• [Task instructions]
Every line below that carries the word "edge" needs to be copied.

• [Stored data]
________________________

When rhombohedral barium metaborate in No. 167 is calculated with r2SCAN+rVV10, the magnetic moment is 0.00 μ_B/atom. We ran r2SCAN+rVV10 on monoclinic Mg5ZnAs4 in No. 5 and found that its magnetic moment is 0.00 μ_B/atom. When 1T-hafnium(IV) selenide is calculated with r2SCAN+D4, the magnetic moment is 0.00 μ_B/atom. When LiAg3Te2 in P21 is calculated with r2SCAN+rVV10, the magnetic moment is 0.00 μ_B/atom. We ran r²SCAN on cubic NaMn4O8 in No. 216 and found that its magnetic moment is 0.85 μ_B/atom. We ran r²SCAN on tetragonal Na4SiSe4 in No. 114 and found that its magnetic moment is 0.00 μ_B/atom. When orthorhombic Li3AlSiO5 in No. 33 is calculated with r²SCAN, the magnetic moment is 0.00 μ_B/atom. When Sr3Cr4O7 in Cmmm is calculated with r2SCAN+U, the magnetic moment is 0.00 μ_B/atom. When orthorhombic zirconium diphosphide in No. 62 is calculated with LDA, the magnetic moment is 0.00 μ_B/atom. When rhombohedral CuCrTe2 in No. 160 is calculated with r²SCAN (remark: the magnetic order is undecided), the magnetic moment is 0.76 μ_B/atom. We ran r²SCAN on monoclinic KNiSn2O6 in No. 12 (remark: the magnetic order is undecided) and found that its magnetic moment is 0.10 μ_B/atom. When orthorhombic cesium metatitanate in No. 63 is calculated with r2SCANh, the magnetic moment is 0.00 μ_B/atom.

Calculated properties

According to PBE, Hf2Zr2CN2 (space group R3m) (-0.75% biaxial strain in the (0001) plane) has a mean atomic volume of 13.7 Å³/atom.
At the PBEsol level, Ta5C6 (space group P6_3/mcm) shows a formation energy per atom of -0.20 eV atom⁻¹.
According to PBE, ordered W0.75Mo0.25 (space group P2/m) (-0.8% biaxial strain parallel to (100)) has a unit cell dimension a of 2.778 Å, a b of 4.447 Å, a unit-cell edge length c of 5.222 Å, a ρ of 16.92 g/cc, a mean NN distance of 2.727 Å and a distance from tungsten to the closest atom in its first coordination shell of 2.727 Å.
According to PBEsol, ordered PbS0.2Te0.8 (space group I4/mmm) (pressure: 1.5 GPa) has a unit cell dimension a of 4.450 Å, a unit-cell edge length c of 31.34 Å, a ρ of 8.447 g/cc, a mean NN distance of 3.074 Å, a distance from lead to the closest atom in its first coordination shell of 2.903 Å and a largest Pb–ligand distance in the first coordination shell of 3.257 Å.
At the PET-OMAD-S (machine-learned potential) level, SrLaCuO4 (space group Cmmm) (-1.6% biaxial strain parallel to (001)) shows an energy relative to the unstrained structure of 4.360 meV/atom and an avg. in-plane stress (+ = tension) of -3.376 GPa.
According to PBEsol, Ti2P (space group P-62m) has a calculated energy band gap of 0.00 eV.
At the PET-MAD-S 1.6 (machine-learned potential) level, ZrNbC2 (space group R-3m) (+1.5% uniaxial deformation along [0001], cell otherwise fixed) shows an energy relative to the unstrained structure of 3.632 meV/atom and a uniaxial stress σ (positive in tension) of 6.462 GPa.
According to MACE-MPA-0 (machine-learned potential), Sr2HfRuO6 (space group C2/m) (-2% biaxial strain in the (001) plane) has an energy relative to the unstrained structure of 7.442 meV/atom and an avg. in-plane stress (+ = tension) of -4.501 GPa.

________________________

• [Exercise output]
According to PBE, ordered W0.75Mo0.25 (space group P2/m) (-0.8% biaxial strain parallel to (100)) has a unit cell dimension a of 2.778 Å, a b of 4.447 Å, a unit-cell edge length c of 5.222 Å, a ρ of 16.92 g/cc, a mean NN distance of 2.727 Å and a distance from tungsten to the closest atom in its first coordination shell of 2.727 Å.
According to PBEsol, ordered PbS0.2Te0.8 (space group I4/mmm) (pressure: 1.5 GPa) has a unit cell dimension a of 4.450 Å, a unit-cell edge length c of 31.34 Å, a ρ of 8.447 g/cc, a mean NN distance of 3.074 Å, a distance from lead to the closest atom in its first coordination shell of 2.903 Å and a largest Pb–ligand distance in the first coordination shell of 3.257 Å.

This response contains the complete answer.